Write out the data that follows. Keep every character unchanged.

__Stored data__:
>>

Relaxed crystal structures

Ag2Ga2Te3S (C2), relaxed in r2SCAN:
{"group": "C2", "cell": {"a": 13.046, "b": 6.282, "c": 6.139, "beta": 116.52}, "sites": [["Ag", "4c", 0.1123, 0, 0.833], ["Ga", "4c", 0.1196, 0.4648, 0.3847], ["Te", "2a", 0, 0.703, 0], ["Te", "4c", 0.2484, 0.2209, 0.2619], ["S", "2b", 0, 0.2693, 0.5]]}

<<

__Output for this task__:
Relaxed crystal structures

Ag2Ga2Te3S (C2), relaxed in r2SCAN:
{"group": "C2", "cell": {"a": 13.046, "b": 6.282, "c": 6.139, "beta": 116.52}, "sites": [["Ag", "4c", 0.1123, 0, 0.833], ["Ga", "4c", 0.1196, 0.4648, 0.3847], ["Te", "2a", 0, 0.703, 0], ["Te", "4c", 0.2484, 0.2209, 0.2619], ["S", "2b", 0, 0.2693, 0.5]]}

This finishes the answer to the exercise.